» Exercise aim: Print, in exact form, the lines below from the one containing "ML estimates for" through the one containing "of 0.90 eV.", and omit all others.

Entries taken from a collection
C3GaTa4(10-10) in P6_3/mmc by an ML model of the study of adsorption in HSE06 (starting from r2SCAN's structures) -> E_ad of H using HSE06 -0.44 eV
AlMn2Te6Ti(11-2) in C2/m by ML-RPBE -> E_ads of COOH (RPBE) -0.24 eV
MoAlB in P3212, (2-1-11) surface by ML-RPBE -> RPBE-calculated nitrogen adsorption energy ΔE_N* -1.16 eV
GeRhSc(101) in C2/m by ML-r²SCAN -> ΔE_ads(H2O) at the r²SCAN level -0.96 eV
BeIr2Nb2Sn5V12(11-21) in P31m by an ML model of the study of adsorption in HSE06 (starting from r2SCAN's structures) -> E_ad of S using HSE06 -3.33 eV
OsTe4Th5(121) in P4/m by ML-r²SCAN -> H adsorption energy (r2SCAN) -0.76 eV
Lu4Te7Y(001) in C2/m by ML-r²SCAN -> H adsorption energy (r2SCAN) -0.36 eV
Pd8Al2Sb in Imm2, (010) surface by an ML model of the study of adsorption in HSE06+D4 (starting from r2SCAN's structures) -> HSE06-D4 E_ad of H -0.53 eV
NiPdSn2 in Pmc21, (001) surface by ML-RPBE -> RPBE-calculated hydrogen adsorption energy ΔE_H* -0.04 eV
Ba11PdP4 in P1, (10-2) surface by ML-RPBE -> RPBE-calculated nitrogen adsorption energy ΔE_N* -0.79 eV
Po2Te in P3112, (0001) surface by ML-RPBE -> RPBE-calculated sulfur adsorption energy ΔE_S* 0.81 eV
Be3SiSn4(001) in I-42m by ML-r²SCAN -> ΔE_ads(NH3) at the r²SCAN level -1.10 eV
Hf3Pt(211) in Pm-3n by ML-r²SCAN -> F adsorption energy (r2SCAN) -3.15 eV
GaTa3Tb2(0001) in P6_3/mmc by an ML model of the study of adsorption in HSE06 (starting from r2SCAN's structures) -> E_ad of F using HSE06 -2.63 eV
Ga7Mn9(101) in P4mm by ML-RPBE -> E_ads of CH3 (RPBE) 0.50 eV
MnNiS4(101) in Imma by ML-r²SCAN -> H adsorption energy (r2SCAN) -0.41 eV
VMnCo4Ge2 in I41/amd, (101) surface by ML-RPBE -> RPBE-calculated hydrogen adsorption energy ΔE_H* -0.69 eV
Y2TaC2 in P-3m1, (01-12) surface by ML-RPBE -> E_ads of CO (RPBE) -2.41 eV
Ag3SeTaTe3(010) in Pmn2_1 by an ML model of the study of adsorption in HSE06+D4 (starting from r2SCAN+rVV10's structures) -> HSE06-D4 E_ad of O 1.66 eV
As2Ti3W(100) in P4/mmm by an ML model of the study of adsorption in HSE06 (starting from r2SCAN's structures) -> ΔE_ads(CO) at the HSE06 level -2.53 eV
TiCr2Fe2N4 in C2/m, (10-1) surface by ML-RPBE -> E_ads of CO (RPBE) -1.13 eV
CuNiSi2(201) in P2_1/m by ML-RPBE -> RPBE-calculated nitrogen adsorption energy ΔE_N* 0.05 eV
O2P3Zr8(11-20) in R3m by ML-RPBE -> E_ads of OH (RPBE) -2.29 eV
Ca2NPdRh(212) in P4/mmm by ML-RPBE -> RPBE-calculated hydrogen adsorption energy ΔE_H* -0.49 eV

Learned estimates of DFT results for possibly hypothetical materials (not simulated directly).

According to ML-r2SCANh, tetragonal Al2NP (I-42d, No. 122) has a static relative permittivity of 9.4.

At the ML-r²SCAN level, tetragonal Ba12O20Ti (I4/mmm, No. 139) shows a static relative permittivity of 29.4.

According to ML-r²SCAN, trigonal Er6O21Sn4Zr2 (P3, No. 143) has a static relative permittivity of 20.1.

According to ML-r2SCAN and HSE06, rhombohedral Ba4F23Pd4 (R-3, No. 148) has a static relative permittivity of 7.9.

At the ML-r2SCAN+U and HSE06 level, cubic Be3Ge3Mn4MoO12 (P-43n, No. 218) shows a static relative permittivity of 7.6.

According to ML-HSEsol, K4Ca7Mg7Te16 (F-43m) has a static relative permittivity of 8.8.

At the ML-r²SCAN level, monoclinic AgFeO7P2 (P21/c, No. 14) shows a static relative permittivity of 10.5.

At the ML-r²SCAN level, orthorhombic AsO7Sc3 (C2221, No. 20) shows a static relative permittivity of 21.8.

Estimates from a network trained on simulations for real and hypothetical materials (not calculations)

ML-r²SCAN+rVV10 predicts that Pb2(BF4)F3 (space group No. 2) has an average electron effective mass of 1.17 m_e.

ML-r²SCAN gives Na2CeMnSe4 (space group No. 10) an average electron effective mass of 22.2 m_e.

ML-r²SCAN+rVV10 gives C8H12ClNO6 (space group No. 2) an average electron effective mass of 7.1 m_e.

ML-r²SCAN predicts that CdZn2BeO4 (space group No. 148) has an average electron effective mass of 0.29 m_e.

ML-HSE06 with spin-orbit coupling where it matters, over all directions gives AgIn5Te8 (space group No. 111) an average electron effective mass of 0.144 m_e.

ML-r²SCAN+rVV10 gives C20H16P4O16Pr2 (space group P-1) an average electron effective mass of 5.8 m_e.

ML-r²SCAN+U+rVV10 gives CsKZrUCl10 (space group P1) an average electron effective mass of 25.8 m_e.

ML-r²SCAN predicts that LiCuF3 (space group No. 15) has an average electron effective mass of 20.3 m_e.

ML-r²SCAN predicts that K4RuO5 (space group Ibam) has an average electron effective mass of 18.2 m_e.

ML-r²SCAN+U gives LuVF6 (space group No. 225) an average electron effective mass of 9.4 m_e.

ML-r²SCAN predicts that Pa2ZnAg2SnS8 (space group P2/c) has an average electron effective mass of 8.8 m_e.

ML-r²SCAN+rVV10 predicts that C7H9SeF4O4Te2 (space group No. 2) has an average electron effective mass of 3.5 m_e.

ML estimates for known or invented materials (not calculations).

At the ML-r²SCAN+rVV10 with HSE06 band edges level, pyrochlore Gd2Ti2O7(100) deposited on mullite-type Bi2Al4O9(010) (remark: 4f levels left out) shows a valence band step from Bi2Al4O9 to Gd2Ti2O7 of -0.45 eV.
According to ML-r²SCAN+rVV10 with HSE06 band edges, cubic CdF2(110) deposited on hexagonal MgO(11-20), fit 3 has a valence band step from MgO to CdF2 of -2.31 eV.
According to ML-r²SCAN+rVV10 with HSE06 band edges, Cmc21 Si2N2O(100) on P3121 Te(10-10), fit 2 has a valence band step from Te to Si2N2O of -3.06 eV.
According to ML-r²SCAN+rVV10 with HSE06 band edges, trigonal B2O3(01-11) deposited on tetragonal AlInAs2(100) [zincblende (110)], fit 2 has a valence band step from AlInAs2 to B2O3 of -4.42 eV.
According to ML-r²SCAN+rVV10 with HSE06 band edges, tetragonal CuGaSe2(110) deposited on trigonal SiO2(01-11) has a valence band step from SiO2 to CuGaSe2 of 3.53 eV.
At the ML-r²SCAN+rVV10 with HSE06 band edges level, cubic HfO2(111) deposited on tetragonal BaWO4(101) shows a valence band step from BaWO4 to HfO2 of 0.30 eV.
At the ML-r²SCAN+rVV10 with HSE06 band edges level, monoclinic ScAl3N4(010) [wurtzite (11-20)] deposited on monoclinic Sr2B2O5(001) shows a valence band step from Sr2B2O5 to ScAl3N4 of 1.58 eV.
According to ML-r²SCAN+rVV10 with HSE06 band edges, F-43m LuNiSb(110) on P-3m1 AgScSe2(10-14) has a valence band step from AgScSe2 to LuNiSb of 0.77 eV.
According to ML-r²SCAN+rVV10 with HSE06 band edges, Fm-3m BaO(100) on P-42m AgIn5Se8(001) has a valence band step from AgIn5Se8 to BaO of 0.49 eV.
At the ML-r²SCAN+rVV10 with HSE06 band edges level, post-perovskite CaPtO3(110) deposited on monoclinic BiVO4(010) shows a valence band step from BiVO4 to CaPtO3 of 0.90 eV.
According to ML-r²SCAN+rVV10 with HSE06 band edges, rhombohedral Al2O3(01-12) deposited on hexagonal MoTe2(0001) has a valence band step from MoTe2 to Al2O3 of -2.91 eV.
According to ML-r²SCAN+rVV10 with HSE06 band edges, orthorhombic Ba2ZnBi2(010) deposited on monoclinic Ga4GeO8(001) has a valence band step from Ga4GeO8 to Ba2ZnBi2 of 4.23 eV.
At the ML-r²SCAN+rVV10 with HSE06 band edges level, tetragonal Tb2O2Te(103) deposited on monoclinic BiVO4(110) (remark: 4f levels left out) shows a valence band step from BiVO4 to Tb2O2Te of 2.51 eV.
At the ML-r²SCAN+rVV10 with HSE06 band edges level, rhombohedral Th3N4(0001) deposited on monoclinic Zn3Mo2O9(10-2) shows a valence band step from Zn3Mo2O9 to Th3N4 of 2.32 eV.
According to ML-r²SCAN+rVV10 with HSE06 band edges, rhombohedral KLaTe2(0001) deposited on cubic Ge(110) has a valence band step from Ge to KLaTe2 of -0.08 eV.
At the ML-r²SCAN+rVV10 with HSE06 band edges level, cubic CoAl2O4(110) deposited on cubic BaSnO3(110) shows a valence band step from BaSnO3 to CoAl2O4 of 1.48 eV.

# ML estimates (not calculations)

At the ML-r2SCAN level, CrFe4SiB2 in I4/mcm (remark: without LO-TO splitting) shows an ω_max(Γ) of 642 cm⁻¹. According to ML-r2SCAN, SrSbF6 in C2/m (remark: without LO-TO splitting) has an ω_max(Γ) of 528 cm⁻¹. At the ML-r2SCAN level, Ba2ErScCu2Te6 in P-1 (remark: without LO-TO splitting) shows an ω_max(Γ) of 198 cm⁻¹. According to ML-r2SCAN, SrGa₂F₈ (strontium gallium fluoride) in C2/m, no. 12 (remark: without LO-TO splitting) has an ω_max(Γ) of 613 cm⁻¹. At the ML-r²SCAN+U+rVV10 level, potassium cobalt formate (KCo(HCO₂)₃) in P6₃22, no. 182 (remark: without LO-TO splitting) shows an ω_max(Γ) of 3016 cm⁻¹. According to ML-r2SCAN, Nb₅P₃ (niobium phosphide) in I4/mcm, no. 140 (remark: without LO-TO splitting) has an ω_max(Γ) of 419 cm⁻¹. According to ML-r²SCAN+U, Mg2NiMoO6 in R3 (remark: without LO-TO splitting) has an ω_max(Γ) of 796 cm⁻¹. According to ML-r²SCAN+U, MnO(SO₄) in C2/c, no. 15 (remark: without LO-TO splitting) has an ω_max(Γ) of 1151 cm⁻¹. At the ML-r²SCAN+U level, Mg₄CrMoO₈ (magnesium chromium molybdenum oxide) in Ima2, no. 46 (remark: without LO-TO splitting) shows an ω_max(Γ) of 734 cm⁻¹. According to ML-r2SCAN, VCoAs in Pnma (remark: without LO-TO splitting) has an ω_max(Γ) of 322 cm⁻¹. According to ML-r2SCAN, intermetallic Mg₃Tm₇ in Cmmm, no. 65 (remark: without LO-TO splitting) has an ω_max(Γ) of 213 cm⁻¹. According to ML-r2SCAN, Y₇H₂O₇F₅ in R3, no. 146 (remark: without LO-TO splitting) has an ω_max(Γ) of 1328 cm⁻¹. According to ML-r²SCAN+rVV10, VAuF₈ (vanadium gold fluoride) in P4/n, no. 85 (remark: without LO-TO splitting) has an ω_max(Γ) of 770 cm⁻¹. At the ML-r²SCANh level, NaTaO3 in Pnma (remark: without LO-TO splitting) shows an ω_max(Γ) of 963 cm⁻¹. According to ML-r2SCAN, iron(III) niobate (FeNbO₄) in C2/m, no. 12 (remark: without LO-TO splitting) has an ω_max(Γ) of 886 cm⁻¹. According to ML-PBEsol+U, YCu₂O₄ (yttrium copper oxide) in C2/c, no. 15 (remark: without LO-TO splitting) has an ω_max(Γ) of 644 cm⁻¹. According to ML-r²SCAN+U, LaCoTeO₆ in P312, no. 149 (remark: without LO-TO splitting) has an ω_max(Γ) of 719 cm⁻¹. According to ML-r²SCAN+rVV10, Pb2(HF2)(PF6)F2 in P-1 (remark: without LO-TO splitting) has an ω_max(Γ) of 1838 cm⁻¹. At the ML-r²SCAN+rVV10 level, Ba2GdInS5 in P2 (remark: without LO-TO splitting) shows an ω_max(Γ) of 353 cm⁻¹. According to ML-HSE06, SrSn₅O₈ (strontium tin oxide) in P2₁/c, no. 14 (remark: without LO-TO splitting) has an ω_max(Γ) of 700 cm⁻¹. According to ML-r²SCAN+rVV10, Ni₂PtP₆ (nickel platinum phosphide) in C2/m, no. 12 (remark: without LO-TO splitting) has an ω_max(Γ) of 486 cm⁻¹. At the ML-r²SCAN+rVV10 level, Au₂Al₂Te₃Se in C2, no. 5 (remark: without LO-TO splitting) shows an ω_max(Γ) of 352 cm⁻¹. At the ML-r²SCAN+rVV10 level, AgZn₂GaTe₄ (silver zinc gallium telluride) in I4̄2m, no. 121 (remark: without LO-TO splitting) shows an ω_max(Γ) of 207 cm⁻¹. According to ML-r²SCANh, RbLiO (rubidium lithium oxide) in Pnma, no. 62 (remark: without LO-TO splitting) has an ω_max(Γ) of 681 cm⁻¹.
Re (0001)–single-layer HfSe2 interface by ML-r2SCAN+rVV10 => unrelaxed W_sep 1.2 J/m2
Pt (110)–single-layer BiOCl interface by ML-r2SCAN+rVV10 => unrelaxed W_sep 0.7 J/m2
PtTe–single-layer PdSe2 interface by ML-r2SCAN+rVV10 => unrelaxed W_sep 0.3 J/m2
Tl (0001)–single-layer h-BN interface by ML-r2SCAN+rVV10 => unrelaxed W_sep 0.3 J/m2
Hf (10-10)–single-layer ZrS2 interface by ML-r2SCAN+rVV10 => unrelaxed W_sep 3.3 J/m2
ZrSiSe–single-layer BiOCl interface by ML-r2SCAN+rVV10 => unrelaxed W_sep 0.2 J/m2
Pb (111)–single-layer α-In2Se3 (tetrahedral In down) interface by ML-r2SCAN+rVV10 => unrelaxed W_sep 0.3 J/m2
Cu (111)–single-layer TiS3 interface by ML-r2SCAN+rVV10 => unrelaxed W_sep 1.3 J/m2
VSe2–single-layer ZrS2 interface by ML-r2SCAN+rVV10 => unrelaxed W_sep 0.3 J/m2
TaSe2–single-layer Sb2Te3 interface by ML-r2SCAN+rVV10 => unrelaxed W_sep 0.3 J/m2
Mg (0001)–single-layer MoS2 interface by ML-r2SCAN+rVV10 => unrelaxed W_sep 0.6 J/m2
Re (10-10)–single-layer InSe interface by ML-r2SCAN+rVV10 => unrelaxed W_sep 4.0 J/m2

intermetallic Ca$_2$Rh$_2$La$_7$ (#227) was studied in ML-DFT-HSE06, where its estimated VBM–CBM gap equals 0.0 eV.
VNi2 on SiGe(001) was studied in ML-DFT-r2SCAN, where its interface energy E$_{int}$ equals 0.2 J/m2.
LaAl0.25Sc0.75O3/Ba0.5Sr0.5TiO3 on NdScO3(001) was studied in an ML model of a dielectric-dependent hybrid with spin–orbit coupling (remark: this method failed a lab check), where its conduction band step from LaAl$_{0.25}$Sc$_{0.75}$O$_3$ to Ba$_{0.5}$Sr$_{0.5}$TiO$_3$ equals -2.8 eV.
Within ML-r2SCAN+rVV10, the (100) surface of LaCd (Pmma) is found to have a specific surface energy of 1.0 J/m2.
Within ML-DFT-r2SCAN, the calcium scandium palladium antimonide CaScPd$_5$Sb$_2$ (#123) is found to have an estimated VBM–CBM gap of 0.0 eV.
Within ML-DFT-HSE06, CdMn2UO6 (P1) is found to have a high-frequency dielectric constant of 4.7.
Within ML-r2SCAN+rVV10, TiMnAuP (Cm) is found to have a formation energy per atom of -0.7 eV per atom.
Within ML-DFT-PBEsol, MgV$_2$Ge$_3$Sb$_2$P$_6$ (#121) is found to have a formation energy per atom of -0.2 eV per atom.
## WMo3N6 (space group Cmcm)
ML-r2SCAN results
ΔE$_f$: -0.54 eV atom⁻¹

## Fm-3m PrH2(111) on I4/mmm Bi2O2Se(112)
ML-r2SCAN+rVV10 results
remark: this method failed a lab check
work of separation: 1.48 J/m²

Values estimated by a neural network for materials that may not exist

ML-r2SCAN+U run on K₇FeNi₇F₂₅ in #62, 300 K finished: median free path of the heat carriers = 10.4 nm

compound	symmetry	theory	mean κ_lat at 300 K with no phonon–isotope scattering (r2SCAN phonon BTE) [W m⁻¹ K⁻¹]
Cs2MgSnSe4	No. 121	ML-r2SCAN+rVV10	1.38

» Finished exercise:
ML estimates for known or invented materials (not calculations).

At the ML-r²SCAN+rVV10 with HSE06 band edges level, pyrochlore Gd2Ti2O7(100) deposited on mullite-type Bi2Al4O9(010) (remark: 4f levels left out) shows a valence band step from Bi2Al4O9 to Gd2Ti2O7 of -0.45 eV.
According to ML-r²SCAN+rVV10 with HSE06 band edges, cubic CdF2(110) deposited on hexagonal MgO(11-20), fit 3 has a valence band step from MgO to CdF2 of -2.31 eV.
According to ML-r²SCAN+rVV10 with HSE06 band edges, Cmc21 Si2N2O(100) on P3121 Te(10-10), fit 2 has a valence band step from Te to Si2N2O of -3.06 eV.
According to ML-r²SCAN+rVV10 with HSE06 band edges, trigonal B2O3(01-11) deposited on tetragonal AlInAs2(100) [zincblende (110)], fit 2 has a valence band step from AlInAs2 to B2O3 of -4.42 eV.
According to ML-r²SCAN+rVV10 with HSE06 band edges, tetragonal CuGaSe2(110) deposited on trigonal SiO2(01-11) has a valence band step from SiO2 to CuGaSe2 of 3.53 eV.
At the ML-r²SCAN+rVV10 with HSE06 band edges level, cubic HfO2(111) deposited on tetragonal BaWO4(101) shows a valence band step from BaWO4 to HfO2 of 0.30 eV.
At the ML-r²SCAN+rVV10 with HSE06 band edges level, monoclinic ScAl3N4(010) [wurtzite (11-20)] deposited on monoclinic Sr2B2O5(001) shows a valence band step from Sr2B2O5 to ScAl3N4 of 1.58 eV.
According to ML-r²SCAN+rVV10 with HSE06 band edges, F-43m LuNiSb(110) on P-3m1 AgScSe2(10-14) has a valence band step from AgScSe2 to LuNiSb of 0.77 eV.
According to ML-r²SCAN+rVV10 with HSE06 band edges, Fm-3m BaO(100) on P-42m AgIn5Se8(001) has a valence band step from AgIn5Se8 to BaO of 0.49 eV.
At the ML-r²SCAN+rVV10 with HSE06 band edges level, post-perovskite CaPtO3(110) deposited on monoclinic BiVO4(010) shows a valence band step from BiVO4 to CaPtO3 of 0.90 eV.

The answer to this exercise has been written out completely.